*Exercise description*: Report back every line from the entries below in which the word "undecided" occurs.

*Saved data entries*:
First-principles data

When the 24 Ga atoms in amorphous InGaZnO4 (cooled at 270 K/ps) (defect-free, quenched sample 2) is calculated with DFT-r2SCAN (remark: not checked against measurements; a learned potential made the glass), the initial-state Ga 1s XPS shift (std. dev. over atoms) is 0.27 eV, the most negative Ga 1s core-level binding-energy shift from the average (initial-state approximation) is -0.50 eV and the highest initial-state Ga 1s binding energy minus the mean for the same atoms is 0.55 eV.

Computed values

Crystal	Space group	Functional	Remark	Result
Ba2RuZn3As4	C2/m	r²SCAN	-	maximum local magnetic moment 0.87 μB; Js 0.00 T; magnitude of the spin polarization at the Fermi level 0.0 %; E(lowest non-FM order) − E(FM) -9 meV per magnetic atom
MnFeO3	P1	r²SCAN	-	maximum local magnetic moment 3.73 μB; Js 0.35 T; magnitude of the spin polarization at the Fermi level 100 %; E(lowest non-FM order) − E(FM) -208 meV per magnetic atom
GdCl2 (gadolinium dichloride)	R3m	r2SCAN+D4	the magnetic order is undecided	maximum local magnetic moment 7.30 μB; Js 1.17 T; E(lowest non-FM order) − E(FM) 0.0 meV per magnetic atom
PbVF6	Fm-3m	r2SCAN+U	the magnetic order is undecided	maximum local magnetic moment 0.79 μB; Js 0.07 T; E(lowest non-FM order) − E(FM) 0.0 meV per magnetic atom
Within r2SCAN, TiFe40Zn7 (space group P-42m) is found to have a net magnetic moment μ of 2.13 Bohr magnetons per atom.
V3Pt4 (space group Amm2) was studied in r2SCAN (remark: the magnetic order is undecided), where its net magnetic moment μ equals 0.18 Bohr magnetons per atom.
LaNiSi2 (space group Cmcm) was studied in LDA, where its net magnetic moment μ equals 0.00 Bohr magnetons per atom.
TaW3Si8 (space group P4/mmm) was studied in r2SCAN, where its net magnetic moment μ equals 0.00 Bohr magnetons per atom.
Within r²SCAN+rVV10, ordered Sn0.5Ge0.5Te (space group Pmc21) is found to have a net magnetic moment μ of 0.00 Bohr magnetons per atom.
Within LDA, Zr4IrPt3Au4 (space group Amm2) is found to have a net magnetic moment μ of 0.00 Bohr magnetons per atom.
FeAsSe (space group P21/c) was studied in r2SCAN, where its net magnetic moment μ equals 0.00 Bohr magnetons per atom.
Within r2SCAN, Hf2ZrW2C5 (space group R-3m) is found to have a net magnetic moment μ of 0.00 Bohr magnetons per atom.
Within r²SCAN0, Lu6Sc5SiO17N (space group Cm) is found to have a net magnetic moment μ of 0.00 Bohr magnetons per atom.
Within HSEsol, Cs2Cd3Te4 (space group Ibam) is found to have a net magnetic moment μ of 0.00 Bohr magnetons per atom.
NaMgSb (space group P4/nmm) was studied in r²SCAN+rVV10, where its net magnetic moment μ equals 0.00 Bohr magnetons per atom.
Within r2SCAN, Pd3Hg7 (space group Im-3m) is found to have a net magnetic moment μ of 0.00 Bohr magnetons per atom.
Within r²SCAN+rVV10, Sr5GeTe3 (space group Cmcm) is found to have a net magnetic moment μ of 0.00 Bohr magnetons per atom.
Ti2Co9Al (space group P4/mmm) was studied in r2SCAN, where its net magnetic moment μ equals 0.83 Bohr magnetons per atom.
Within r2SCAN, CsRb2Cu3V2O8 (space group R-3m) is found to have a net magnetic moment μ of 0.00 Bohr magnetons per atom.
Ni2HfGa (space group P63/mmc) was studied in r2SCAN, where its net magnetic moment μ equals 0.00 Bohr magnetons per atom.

*Answer space*:
GdCl2 (gadolinium dichloride)	R3m	r2SCAN+D4	the magnetic order is undecided	maximum local magnetic moment 7.30 μB; Js 1.17 T; E(lowest non-FM order) − E(FM) 0.0 meV per magnetic atom
PbVF6	Fm-3m	r2SCAN+U	the magnetic order is undecided	maximum local magnetic moment 0.79 μB; Js 0.07 T; E(lowest non-FM order) − E(FM) 0.0 meV per magnetic atom
V3Pt4 (space group Amm2) was studied in r2SCAN (remark: the magnetic order is undecided), where its net magnetic moment μ equals 0.18 Bohr magnetons per atom.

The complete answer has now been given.